**Exercise description:**
Copy nothing from the entries below except the lines from the one containing "Ni 10.787 4.788 10.249" through the one containing "Si 6.694 9.008 16.617", and copy those exactly.

━━━━━ Excerpted data ━━━━━

Si 6.694 9.116 22.414
Si 14.815 9.074 22.421
Si 4.037 3.049 22.512
Si 12.071 3.081 22.503
Si 9.377 9.104 22.506
Si 12.116 9.07 22.51
Ni 2.651 1.309 23.136
Ni 8.067 1.268 23.114
Ni 5.371 7.287 23.112
Ni 10.73 7.331 23.135

A periodic cell (84 Ni and 168 Si atoms), relaxed in r2SCAN with the first 42 atoms held:
252
Lattice="10.7722 0 0 5.3861 12.0437 0 0 0 25.7388" pbc="T T T"
Si 12.147 4.046 0.102
Si 4.014 4.057 0.12
Ni 2.696 5.966 0.09
Si 9.455 10.068 0.102
Si 12.093 10.079 0.12
Ni 10.775 11.988 0.09
Si 9.263 4.115 0.163
Si 6.57 10.136 0.163
Si 6.797 3.93 0.279
Si 14.876 9.952 0.279
Ni 10.621 0.058 0.409
Ni 7.928 6.08 0.409
Si 1.195 1.73 1.262
Si 4.316 1.717 1.298
Si 9.155 1.817 1.287
Si 12.395 7.739 1.298
Si 6.462 7.84 1.287
Si 9.274 7.751 1.262
Ni 6.696 1.787 1.36
Ni 4.003 7.809 1.36
Ni 10.716 3.628 1.915
Ni 8.023 9.65 1.915
Ni 5.268 3.761 1.99
Ni 13.347 9.783 1.99
Si 3.988 5.501 23.761
Si 6.817 5.533 23.784
Si 9.336 5.643 23.813
Si 12.13 5.596 23.805
Si 12.068 11.523 23.761
Si 9.437 11.618 23.805
Si 14.896 11.555 23.784
Si 6.643 11.665 23.813
Ni 5.478 3.757 24.126
Ni 10.667 3.772 24.136
Ni 7.974 9.794 24.136
Ni 13.557 9.779 24.126
Si 9.615 1.795 24.716
Si 6.922 7.817 24.716
Si 6.573 1.77 24.83
Si 3.88 7.792 24.83
Si 2.765 2.062 25.245
Si 10.844 8.084 25.245
Si 12.139 5.446 2.309
Si 3.987 5.643 2.292
Si 9.444 11.468 2.303
Si 12.063 11.664 2.287
Si 6.721 5.474 2.422
Si 9.371 5.473 2.356
Si 6.68 11.497 2.356
Si 14.798 11.497 2.421
Ni 2.7 1.213 3.012
Ni 10.775 7.233 3.014
Ni 8.152 1.224 3.214
Ni 5.465 7.242 3.223
Si 6.715 2.999 3.595
Si 12.117 3.016 3.645
Si 14.798 9.017 3.589
Si 4.007 3.036 3.691
Si 9.453 3.022 3.733
Si 6.764 9.041 3.74
Si 9.418 9.033 3.65
Si 12.085 9.052 3.684
Ni 10.734 10.894 4.14
Ni 8.103 4.844 4.196
Ni 2.66 4.875 4.152
Ni 5.412 10.867 4.194
Si 1.386 0.593 4.833
Si 4.024 0.615 4.828
Si 9.46 6.613 4.837
Si 12.098 6.632 4.827
Si 6.722 0.593 4.86
Si 9.47 0.591 4.889
Si 4.045 6.605 4.876
Si 6.777 6.605 4.907
Ni 5.374 2.394 5.482
Ni 10.84 2.392 5.496
Ni 8.145 8.408 5.519
Ni 13.458 8.407 5.471
Si 4.034 4.23 5.995
Si 6.746 4.194 5.994
Si 9.452 4.208 6.007
Si 12.151 4.232 6.005
Si 6.759 10.23 6.006
Si 12.11 10.247 5.968
Si 14.821 10.213 5.979
Si 9.462 10.253 5.999
Ni 10.787 5.997 6.645
Ni 8.103 12.02 6.641
Ni 13.466 12.004 6.645
Ni 5.406 5.975 6.685
Si 9.448 1.752 7.235
Si 1.387 1.772 7.261
Si 4.06 1.781 7.285
Si 6.734 1.773 7.265
Si 4.046 7.771 7.255
Si 6.766 7.764 7.275
Si 9.459 7.784 7.289
Si 12.145 7.781 7.259
Ni 2.715 3.61 7.781
Ni 8.107 3.58 7.76
Ni 5.402 9.6 7.761
Ni 10.808 9.63 7.776
Si 9.449 5.374 8.439
Si 12.13 5.386 8.443
Si 6.763 11.385 8.421
Si 9.439 11.402 8.429
Si 14.823 11.379 8.412
Si 6.746 5.343 8.489
Si 4.084 5.357 8.511
Si 12.165 11.398 8.453
Ni 10.792 1.114 9.026
Ni 5.406 1.13 9.08
Ni 8.109 7.133 9.099
Ni 13.489 7.142 9.072
Si 9.464 2.96 9.541
Si 1.345 2.985 9.566
Si 6.773 2.98 9.64
Si 6.751 8.943 9.553
Si 4.072 8.951 9.591
Si 9.452 8.984 9.578
Si 12.172 8.988 9.557
Si 4.04 2.988 9.653
Ni 10.787 4.788 10.249
Ni 8.096 10.755 10.228
Ni 13.536 10.763 10.247
Ni 5.42 4.74 10.288
Si 1.283 0.488 10.908
Si 4.059 0.538 10.866
Si 6.745 0.525 10.868
Si 9.526 0.472 10.887
Si 12.193 6.549 10.917
Si 6.806 6.439 10.983
Si 4.031 6.474 10.981
Si 9.414 6.579 10.963
Ni 2.601 2.262 11.269
Ni 8.19 2.263 11.277
Ni 5.42 8.35 11.294
Ni 10.823 8.412 11.306
Si 9.273 4.225 11.856
Si 6.634 10.241 11.9
Si 12.259 4.239 11.976
Si 12.16 10.249 11.975
Si 9.491 10.28 11.999
Si 14.851 10.25 12.137
Si 5.298 3.959 12.396
Ni 13.453 6.037 12.931
Ni 10.797 12.035 12.852
Si 4.086 1.934 13.002
Si 6.696 1.966 12.998
Si 6.887 7.919 13.04
Si 9.585 1.902 13.06
Si 1.25 2.062 13.146
Ni 8.257 5.961 13.148
Si 3.956 8.042 13.116
Si 12.239 7.996 13.113
Si 9.351 8.102 13.155
Ni 5.423 11.911 13.163
Si 6.903 4.3 14.122
Si 9.684 4.198 14.165
Si 3.741 4.287 14.187
Si 6.916 10.202 14.231
Ni 12.16 4.213 14.25
Ni 9.445 10.256 14.261
Si 11.828 10.296 14.327
Ni 8.139 2.405 14.791
Ni 5.504 8.305 14.82
Ni 2.786 2.203 14.85
Ni 10.849 8.247 14.881
Si 9.457 0.4 15.149
Si 4.106 0.354 15.186
Si 6.741 0.597 15.233
Si 12.176 6.376 15.188
Si 6.807 6.514 15.244
Si 4.043 6.575 15.229
Si 1.286 0.493 15.257
Si 9.411 6.535 15.288
Ni 5.373 4.761 15.894
Ni 13.371 10.842 15.947
Ni 10.688 4.783 16.091
Ni 8.002 10.821 16.108
Si 14.812 9.061 16.43
Si 1.354 3.001 16.466
Si 6.741 2.992 16.53
Si 9.425 9.037 16.494
Si 4.04 2.965 16.563
Si 9.397 2.967 16.604
Si 6.694 9.008 16.617
Si 12.141 8.988 16.593
Ni 5.408 1.154 17.04
Ni 13.493 7.159 17.03
Ni 10.733 1.157 17.054
Ni 8.06 7.172 17.086
Si 4.049 5.397 17.706
Si 6.689 5.409 17.713
Si 12.105 11.424 17.747
Si 14.756 11.432 17.685
Si 9.395 5.419 17.789
Si 12.113 5.427 17.751
Si 9.426 11.45 17.759
Si 6.682 11.456 17.776
Ni 2.686 3.628 18.358
Ni 8.022 3.624 18.38
Ni 10.757 9.633 18.384
Ni 5.319 9.654 18.372
Si 4.005 7.824 18.849
Si 1.323 1.816 18.855
Si 4.041 1.8 18.867
Si 6.704 1.787 18.88
Si 9.4 1.796 18.873
Si 6.697 7.831 18.88
Si 9.404 7.832 18.883
Si 12.131 7.809 18.871
Ni 2.69 0.047 19.548
Ni 8.056 0.021 19.528
Ni 5.358 6.041 19.51
Ni 10.774 6.064 19.555
Si 6.7 4.259 20.14
Si 9.41 4.273 20.123
Si 6.709 10.3 20.116
Si 14.781 10.278 20.138
Si 4.011 4.244 20.159
Si 12.114 4.256 20.153
Si 9.409 10.277 20.16
Si 12.094 10.264 20.165
Ni 5.368 2.416 20.646
Ni 10.744 2.438 20.627
Ni 13.45 8.436 20.646
Ni 8.037 8.46 20.636
Si 6.722 0.64 21.319
Si 1.346 0.692 21.338
Si 9.398 0.653 21.304
Si 4.03 6.661 21.305
Si 6.698 6.672 21.3
Si 9.423 6.715 21.339
Si 4.002 0.67 21.37
Si 12.085 6.691 21.372
Ni 8.07 4.919 21.903
Ni 5.379 10.942 21.905
Ni 2.677 4.897 21.952
Ni 10.753 10.921 21.952
Si 6.741 3.053 22.428
Si 9.395 3.091 22.411
Si 6.697 9.115 22.415
Si 14.82 9.075 22.425
Si 4.039 3.049 22.514
Si 12.076 3.081 22.507
Si 9.381 9.103 22.508
Si 12.12 9.069 22.511
Ni 2.654 1.308 23.137
Ni 8.068 1.268 23.117
Ni 5.373 7.286 23.113
Ni 10.732 7.331 23.136

A periodic cell (85 Ni and 167 Si atoms), relaxed in r2SCAN with the first 42 atoms held:
252
Lattice="10.7722 0 0 5.3861 12.0437 0 0 0 25.7388" pbc="T T T"
Si 12.147 4.046 0.102
Si 4.014 4.057 0.12
Ni 2.696 5.966 0.09
Si 9.455 10.068 0.102
Si 12.093 10.079 0.12
Ni 10.775 11.988 0.09
Si 9.263 4.115 0.163
Si 6.57 10.136 0.163
Si 6.797 3.93 0.279
Si 14.876 9.952 0.279
Ni 10.621 0.058 0.409
Ni 7.928 6.08 0.409
Si 1.195 1.73 1.262
Si 4.316 1.717 1.298
Si 9.155 1.817 1.287
Si 12.395 7.739 1.298
Si 6.462 7.84 1.287
Si 9.274 7.751 1.262
Ni 6.696 1.787 1.36
Ni 4.003 7.809 1.36
Ni 10.716 3.628 1.915
Ni 8.023 9.65 1.915
Ni 5.268 3.761 1.99
Ni 13.347 9.783 1.99
Si 3.988 5.501 23.761
Si 6.817 5.533 23.784
Si 9.336 5.643 23.813
Si 12.13 5.596 23.805
Si 12.068 11.523 23.761
Si 9.437 11.618 23.805
Si 14.896 11.555 23.784
Si 6.643 11.665 23.813
Ni 5.478 3.757 24.126
Ni 10.667 3.772 24.136
Ni 7.974 9.794 24.136
Ni 13.557 9.779 24.126
Si 9.615 1.795 24.716
Si 6.922 7.817 24.716
Si 6.573 1.77 24.83
Si 3.88 7.792 24.83
Si 2.765 2.062 25.245
Si 10.844 8.084 25.245
Si 12.138 5.446 2.296
Si 3.986 5.644 2.281
Si 9.443 11.467 2.309
Si 12.066 11.665 2.299
Si 6.72 5.474 2.426
Si 9.374 5.472 2.36
Si 6.679 11.496 2.37
Si 14.805 11.493 2.426
Ni 2.696 1.208 3.021
Ni 10.778 7.229 3.015
Ni 8.164 1.216 3.219
Ni 5.459 7.245 3.22
Si 6.728 2.993 3.587
Si 9.422 9.033 3.647
Si 14.792 9.018 3.602
Si 4.008 3.026 3.686
Si 9.461 3.016 3.749
Si 12.11 3.009 3.661
Si 6.761 9.044 3.74
Si 12.084 9.049 3.693
Ni 2.658 4.875 4.117
Ni 10.73 10.89 4.145
Ni 8.106 4.842 4.196
Ni 5.409 10.865 4.207
Si 4.019 0.614 4.844
Si 9.468 6.607 4.844
Si 12.1 6.62 4.838
Si 1.379 0.605 4.87
Si 6.731 0.575 4.866
Si 9.465 0.585 4.918
Si 4.034 6.607 4.87
Si 6.786 6.612 4.893
Ni 5.401 2.378 5.459
Ni 10.836 2.382 5.526
Ni 8.152 8.414 5.501
Ni 13.447 8.399 5.485
Si 4.069 4.238 5.931
Si 6.753 4.185 5.996
Si 9.458 4.2 6.019
Si 12.163 4.224 6.003
Si 6.758 10.234 6.017
Si 12.094 10.229 5.99
Si 14.805 10.211 5.993
Si 9.448 10.261 6.006
Ni 5.417 5.982 6.65
Ni 10.792 5.981 6.651
Ni 8.089 12.035 6.654
Ni 13.443 11.984 6.664
Si 6.744 7.776 7.237
Si 9.44 1.729 7.274
Si 4.075 1.775 7.277
Si 6.737 1.765 7.276
Si 4.034 7.759 7.273
Si 9.453 7.771 7.277
Si 12.128 7.761 7.301
Si 1.368 1.852 7.416
Ni 2.829 3.648 7.664
Ni 5.389 9.587 7.744
Ni 8.115 3.577 7.763
Ni 10.776 9.618 7.776
Si 9.43 5.387 8.437
Si 6.744 11.389 8.421
Si 9.428 11.416 8.439
Si 6.734 5.328 8.465
Si 12.112 5.25 8.503
Si 4.091 5.362 8.478
Si 14.771 11.316 8.464
Si 12.142 11.365 8.498
Ni 8.051 7.16 9.036
Ni 10.7 1 9.056
Ni 5.407 1.128 9.077
Ni 13.47 7.128 9.073
Si 9.595 2.956 9.543
Ni 12.079 3.071 9.503
Si 6.738 8.982 9.536
Si 6.786 2.941 9.631
Si 3.913 2.991 9.607
Si 4.063 8.951 9.631
Si 9.401 9.006 9.565
Si 12.1 8.972 9.637
Ni 8.079 10.801 10.244
Ni 5.412 4.705 10.254
Ni 10.649 4.904 10.309
Ni 13.472 10.709 10.273
Si 1.267 0.559 10.838
Si 6.738 0.439 10.92
Si 4.129 0.512 10.898
Si 4.018 6.443 10.915
Si 6.793 6.401 10.949
Si 12.144 6.567 10.881
Si 9.496 0.344 10.964
Si 9.281 6.574 10.95
Ni 2.671 2.198 11.329
Ni 8.207 2.253 11.25
Ni 5.481 8.283 11.264
Ni 10.664 8.319 11.271
Si 12.232 4.188 11.807
Si 6.504 10.302 11.83
Si 9.158 4.25 11.854
Si 9.572 10.29 11.961
Si 5.251 3.919 12.343
Si 13.366 9.963 12.375
Ni 13.439 6.039 12.893
Ni 5.426 0.035 12.996
Si 4.089 1.909 13.027
Si 9.573 1.905 13.028
Si 6.708 1.978 12.953
Si 3.99 7.974 12.961
Si 6.865 7.952 13.034
Si 12.138 7.961 12.991
Si 1.29 2.058 13.136
Si 9.334 8.106 13.148
Ni 8.169 5.966 13.282
Ni 5.496 11.995 13.283
Si 9.665 4.197 14.149
Ni 12.126 4.21 14.146
Si 3.738 4.295 14.149
Si 6.834 4.281 14.119
Si 6.983 10.226 14.141
Si 14.935 10.307 14.13
Ni 9.451 10.247 14.225
Si 11.84 10.297 14.182
Ni 8.118 2.393 14.777
Ni 5.413 8.413 14.783
Ni 2.799 2.253 14.865
Ni 10.872 8.259 14.855
Si 12.168 6.373 15.117
Si 4.088 0.37 15.167
Si 9.457 0.544 15.228
Si 6.708 0.568 15.17
Si 4.005 6.587 15.168
Si 6.766 6.57 15.227
Si 1.342 0.545 15.289
Si 9.417 6.555 15.288
Ni 5.359 4.808 15.881
Ni 13.442 10.825 15.891
Ni 10.704 4.788 16.065
Ni 7.992 10.816 16.08
Si 1.353 3.014 16.46
Si 6.723 3.01 16.509
Si 9.433 9.039 16.464
Si 14.803 9.029 16.518
Si 4.057 2.989 16.564
Si 9.391 2.998 16.594
Si 6.693 9.016 16.599
Si 12.13 9.004 16.559
Ni 5.412 1.149 17.008
Ni 13.484 7.166 16.997
Ni 10.735 1.172 17.064
Ni 8.048 7.193 17.067
Si 4.042 5.41 17.699
Si 6.684 5.427 17.698
Si 12.113 5.431 17.731
Si 12.123 11.432 17.702
Si 14.765 11.447 17.704
Si 9.419 11.455 17.738
Si 9.39 5.434 17.757
Si 6.687 11.457 17.768
Ni 2.69 3.632 18.354
Ni 8.012 3.637 18.36
Ni 5.318 9.654 18.37
Ni 10.771 9.656 18.353
Si 12.124 7.819 18.848
Si 1.326 1.829 18.861
Si 4.047 1.8 18.853
Si 6.697 1.794 18.863
Si 9.393 1.817 18.874
Si 3.999 7.812 18.86
Si 6.702 7.836 18.876
Si 9.407 7.851 18.862
Ni 8.052 0.026 19.509
Ni 2.687 0.052 19.536
Ni 5.357 6.047 19.505
Ni 10.767 6.072 19.532
Si 6.699 4.264 20.133
Si 9.402 4.284 20.111
Si 12.112 4.266 20.145
Si 6.71 10.305 20.115
Si 9.419 10.288 20.146
Si 14.776 10.284 20.137
Si 4.012 4.248 20.157
Si 12.091 10.271 20.157
Ni 5.368 2.418 20.637
Ni 10.739 2.449 20.625
Ni 13.444 8.437 20.636
Ni 8.048 8.47 20.625
Si 6.723 0.642 21.308
Si 1.344 0.698 21.332
Si 9.395 0.658 21.296
Si 4.029 6.663 21.308
Si 6.701 6.68 21.294
Si 9.424 6.719 21.33
Si 4.001 0.672 21.364
Si 12.078 6.692 21.363
Ni 2.673 4.901 21.949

━━━━━

**Solved exercise:**
Ni 10.787 4.788 10.249
Ni 8.096 10.755 10.228
Ni 13.536 10.763 10.247
Ni 5.42 4.74 10.288
Si 1.283 0.488 10.908
Si 4.059 0.538 10.866
Si 6.745 0.525 10.868
Si 9.526 0.472 10.887
Si 12.193 6.549 10.917
Si 6.806 6.439 10.983
Si 4.031 6.474 10.981
Si 9.414 6.579 10.963
Ni 2.601 2.262 11.269
Ni 8.19 2.263 11.277
Ni 5.42 8.35 11.294
Ni 10.823 8.412 11.306
Si 9.273 4.225 11.856
Si 6.634 10.241 11.9
Si 12.259 4.239 11.976
Si 12.16 10.249 11.975
Si 9.491 10.28 11.999
Si 14.851 10.25 12.137
Si 5.298 3.959 12.396
Ni 13.453 6.037 12.931
Ni 10.797 12.035 12.852
Si 4.086 1.934 13.002
Si 6.696 1.966 12.998
Si 6.887 7.919 13.04
Si 9.585 1.902 13.06
Si 1.25 2.062 13.146
Ni 8.257 5.961 13.148
Si 3.956 8.042 13.116
Si 12.239 7.996 13.113
Si 9.351 8.102 13.155
Ni 5.423 11.911 13.163
Si 6.903 4.3 14.122
Si 9.684 4.198 14.165
Si 3.741 4.287 14.187
Si 6.916 10.202 14.231
Ni 12.16 4.213 14.25
Ni 9.445 10.256 14.261
Si 11.828 10.296 14.327
Ni 8.139 2.405 14.791
Ni 5.504 8.305 14.82
Ni 2.786 2.203 14.85
Ni 10.849 8.247 14.881
Si 9.457 0.4 15.149
Si 4.106 0.354 15.186
Si 6.741 0.597 15.233
Si 12.176 6.376 15.188
Si 6.807 6.514 15.244
Si 4.043 6.575 15.229
Si 1.286 0.493 15.257
Si 9.411 6.535 15.288
Ni 5.373 4.761 15.894
Ni 13.371 10.842 15.947
Ni 10.688 4.783 16.091
Ni 8.002 10.821 16.108
Si 14.812 9.061 16.43
Si 1.354 3.001 16.466
Si 6.741 2.992 16.53
Si 9.425 9.037 16.494
Si 4.04 2.965 16.563
Si 9.397 2.967 16.604
Si 6.694 9.008 16.617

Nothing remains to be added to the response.